▶ [DIRECTIONS FOR THIS TASK] Report, as a bare number, how many lines in the data contain "estimated".

------ PROVIDED DATA ------

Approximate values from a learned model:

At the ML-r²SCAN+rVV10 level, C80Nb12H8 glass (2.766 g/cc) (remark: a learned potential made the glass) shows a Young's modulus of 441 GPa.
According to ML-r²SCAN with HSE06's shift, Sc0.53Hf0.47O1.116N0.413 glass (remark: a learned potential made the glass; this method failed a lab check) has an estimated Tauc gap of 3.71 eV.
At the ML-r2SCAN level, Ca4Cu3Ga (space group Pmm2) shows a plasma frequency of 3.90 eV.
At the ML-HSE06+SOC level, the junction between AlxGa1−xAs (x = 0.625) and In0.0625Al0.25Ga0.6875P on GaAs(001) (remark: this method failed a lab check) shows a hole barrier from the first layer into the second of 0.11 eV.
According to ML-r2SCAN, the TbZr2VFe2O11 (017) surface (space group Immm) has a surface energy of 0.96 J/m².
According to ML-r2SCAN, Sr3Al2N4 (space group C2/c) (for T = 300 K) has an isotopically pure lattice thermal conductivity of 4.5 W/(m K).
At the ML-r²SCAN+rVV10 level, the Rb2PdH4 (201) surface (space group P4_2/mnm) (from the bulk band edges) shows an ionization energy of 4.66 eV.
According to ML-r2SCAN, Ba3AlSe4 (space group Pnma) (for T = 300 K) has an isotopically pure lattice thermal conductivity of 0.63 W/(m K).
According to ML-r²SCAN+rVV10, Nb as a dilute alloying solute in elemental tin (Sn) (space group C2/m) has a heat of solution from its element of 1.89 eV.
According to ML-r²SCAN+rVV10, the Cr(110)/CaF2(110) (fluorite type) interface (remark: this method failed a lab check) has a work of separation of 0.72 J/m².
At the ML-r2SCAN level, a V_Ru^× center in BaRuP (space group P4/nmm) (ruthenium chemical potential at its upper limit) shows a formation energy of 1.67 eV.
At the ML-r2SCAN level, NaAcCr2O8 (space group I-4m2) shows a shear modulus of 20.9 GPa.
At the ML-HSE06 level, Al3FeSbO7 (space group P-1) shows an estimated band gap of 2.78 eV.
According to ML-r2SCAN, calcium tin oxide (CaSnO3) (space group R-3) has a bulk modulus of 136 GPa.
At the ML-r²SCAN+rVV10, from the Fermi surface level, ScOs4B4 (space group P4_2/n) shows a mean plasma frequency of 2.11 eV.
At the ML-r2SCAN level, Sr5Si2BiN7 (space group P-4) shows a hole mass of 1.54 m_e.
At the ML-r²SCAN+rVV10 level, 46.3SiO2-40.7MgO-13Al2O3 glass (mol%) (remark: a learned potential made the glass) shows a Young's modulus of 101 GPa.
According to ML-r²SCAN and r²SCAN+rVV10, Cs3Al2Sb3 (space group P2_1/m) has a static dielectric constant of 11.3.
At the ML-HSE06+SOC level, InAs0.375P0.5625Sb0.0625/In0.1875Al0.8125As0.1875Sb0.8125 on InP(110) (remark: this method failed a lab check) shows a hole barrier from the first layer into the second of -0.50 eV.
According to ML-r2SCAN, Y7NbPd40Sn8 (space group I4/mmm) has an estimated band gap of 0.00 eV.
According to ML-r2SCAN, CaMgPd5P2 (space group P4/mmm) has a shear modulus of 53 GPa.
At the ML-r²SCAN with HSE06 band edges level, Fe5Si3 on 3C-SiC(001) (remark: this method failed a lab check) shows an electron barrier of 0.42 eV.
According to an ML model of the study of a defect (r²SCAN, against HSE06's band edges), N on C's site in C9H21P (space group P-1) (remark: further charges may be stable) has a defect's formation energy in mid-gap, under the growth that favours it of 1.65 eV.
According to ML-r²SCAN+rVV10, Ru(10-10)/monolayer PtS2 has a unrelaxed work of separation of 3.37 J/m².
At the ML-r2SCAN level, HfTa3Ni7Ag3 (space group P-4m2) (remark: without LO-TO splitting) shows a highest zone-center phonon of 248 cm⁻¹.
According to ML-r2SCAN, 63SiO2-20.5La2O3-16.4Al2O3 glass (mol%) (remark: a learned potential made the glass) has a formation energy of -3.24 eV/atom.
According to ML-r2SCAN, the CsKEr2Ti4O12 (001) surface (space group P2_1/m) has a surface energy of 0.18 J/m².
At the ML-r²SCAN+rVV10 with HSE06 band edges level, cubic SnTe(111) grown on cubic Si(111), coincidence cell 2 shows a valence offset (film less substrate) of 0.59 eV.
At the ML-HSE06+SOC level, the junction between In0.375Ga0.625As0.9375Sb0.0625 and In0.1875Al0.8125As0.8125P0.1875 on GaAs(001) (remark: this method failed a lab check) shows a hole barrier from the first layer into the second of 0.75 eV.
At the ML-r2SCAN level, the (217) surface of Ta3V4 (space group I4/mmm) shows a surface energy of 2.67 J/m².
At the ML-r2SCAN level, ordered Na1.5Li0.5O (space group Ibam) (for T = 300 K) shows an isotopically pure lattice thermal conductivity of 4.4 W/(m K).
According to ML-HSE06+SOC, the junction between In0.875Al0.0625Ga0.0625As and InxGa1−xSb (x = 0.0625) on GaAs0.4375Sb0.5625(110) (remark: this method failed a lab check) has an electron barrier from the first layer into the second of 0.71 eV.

------

▶ [TASK RESPONSE] 3